Task -
Using the entries that follow, write out the line containing "At the r2SCAN+U", the line containing "First-principles data", and every line between them, exactly and nothing else.

Stored data entries
-- Opening Marker --

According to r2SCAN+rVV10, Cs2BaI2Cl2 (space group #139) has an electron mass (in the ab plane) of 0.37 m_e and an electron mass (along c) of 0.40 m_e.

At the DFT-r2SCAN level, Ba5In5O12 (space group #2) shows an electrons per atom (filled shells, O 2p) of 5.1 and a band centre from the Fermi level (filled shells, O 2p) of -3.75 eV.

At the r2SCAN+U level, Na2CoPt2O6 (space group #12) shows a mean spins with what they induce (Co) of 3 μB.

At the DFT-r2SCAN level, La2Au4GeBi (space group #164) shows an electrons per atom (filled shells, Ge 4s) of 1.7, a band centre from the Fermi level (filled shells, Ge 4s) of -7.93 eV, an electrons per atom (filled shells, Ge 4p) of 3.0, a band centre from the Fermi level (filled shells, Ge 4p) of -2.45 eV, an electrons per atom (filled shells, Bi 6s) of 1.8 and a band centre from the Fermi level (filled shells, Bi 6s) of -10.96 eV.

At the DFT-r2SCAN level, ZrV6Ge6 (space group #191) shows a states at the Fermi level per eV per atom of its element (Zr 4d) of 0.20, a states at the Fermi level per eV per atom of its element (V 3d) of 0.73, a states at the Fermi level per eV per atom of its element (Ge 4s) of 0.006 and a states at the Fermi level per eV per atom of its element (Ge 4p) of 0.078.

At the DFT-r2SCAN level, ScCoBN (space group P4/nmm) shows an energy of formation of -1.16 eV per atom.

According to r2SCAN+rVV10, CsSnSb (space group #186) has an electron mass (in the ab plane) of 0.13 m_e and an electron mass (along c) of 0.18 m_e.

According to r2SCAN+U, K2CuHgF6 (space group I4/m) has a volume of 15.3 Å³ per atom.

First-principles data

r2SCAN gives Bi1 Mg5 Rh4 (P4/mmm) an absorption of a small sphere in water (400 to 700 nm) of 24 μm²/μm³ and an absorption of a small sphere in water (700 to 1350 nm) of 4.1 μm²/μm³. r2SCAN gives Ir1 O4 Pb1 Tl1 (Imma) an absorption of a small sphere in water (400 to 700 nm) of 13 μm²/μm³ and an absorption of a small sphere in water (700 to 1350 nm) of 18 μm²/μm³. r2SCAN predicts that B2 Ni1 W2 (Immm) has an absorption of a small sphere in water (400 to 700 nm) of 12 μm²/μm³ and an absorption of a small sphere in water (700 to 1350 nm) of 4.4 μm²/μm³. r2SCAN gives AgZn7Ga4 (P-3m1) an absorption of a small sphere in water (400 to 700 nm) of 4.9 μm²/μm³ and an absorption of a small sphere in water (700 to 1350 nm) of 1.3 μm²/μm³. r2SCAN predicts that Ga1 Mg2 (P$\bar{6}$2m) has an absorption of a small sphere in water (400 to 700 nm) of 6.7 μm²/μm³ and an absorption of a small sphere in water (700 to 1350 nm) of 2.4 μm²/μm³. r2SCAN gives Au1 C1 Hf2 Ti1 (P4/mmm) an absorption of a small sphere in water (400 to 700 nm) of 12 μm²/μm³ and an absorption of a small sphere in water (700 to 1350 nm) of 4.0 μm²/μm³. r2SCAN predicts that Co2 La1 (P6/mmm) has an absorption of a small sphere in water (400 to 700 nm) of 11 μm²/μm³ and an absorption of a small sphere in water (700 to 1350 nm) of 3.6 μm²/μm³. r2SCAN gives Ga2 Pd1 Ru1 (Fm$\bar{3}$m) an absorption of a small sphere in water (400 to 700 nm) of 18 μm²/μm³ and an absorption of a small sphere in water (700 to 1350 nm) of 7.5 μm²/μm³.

-- Closing Marker --

Solution for this exercise -
At the r2SCAN+U level, Na2CoPt2O6 (space group #12) shows a mean spins with what they induce (Co) of 3 μB.

At the DFT-r2SCAN level, La2Au4GeBi (space group #164) shows an electrons per atom (filled shells, Ge 4s) of 1.7, a band centre from the Fermi level (filled shells, Ge 4s) of -7.93 eV, an electrons per atom (filled shells, Ge 4p) of 3.0, a band centre from the Fermi level (filled shells, Ge 4p) of -2.45 eV, an electrons per atom (filled shells, Bi 6s) of 1.8 and a band centre from the Fermi level (filled shells, Bi 6s) of -10.96 eV.

At the DFT-r2SCAN level, ZrV6Ge6 (space group #191) shows a states at the Fermi level per eV per atom of its element (Zr 4d) of 0.20, a states at the Fermi level per eV per atom of its element (V 3d) of 0.73, a states at the Fermi level per eV per atom of its element (Ge 4s) of 0.006 and a states at the Fermi level per eV per atom of its element (Ge 4p) of 0.078.

At the DFT-r2SCAN level, ScCoBN (space group P4/nmm) shows an energy of formation of -1.16 eV per atom.

According to r2SCAN+rVV10, CsSnSb (space group #186) has an electron mass (in the ab plane) of 0.13 m_e and an electron mass (along c) of 0.18 m_e.

According to r2SCAN+U, K2CuHgF6 (space group I4/m) has a volume of 15.3 Å³ per atom.

First-principles data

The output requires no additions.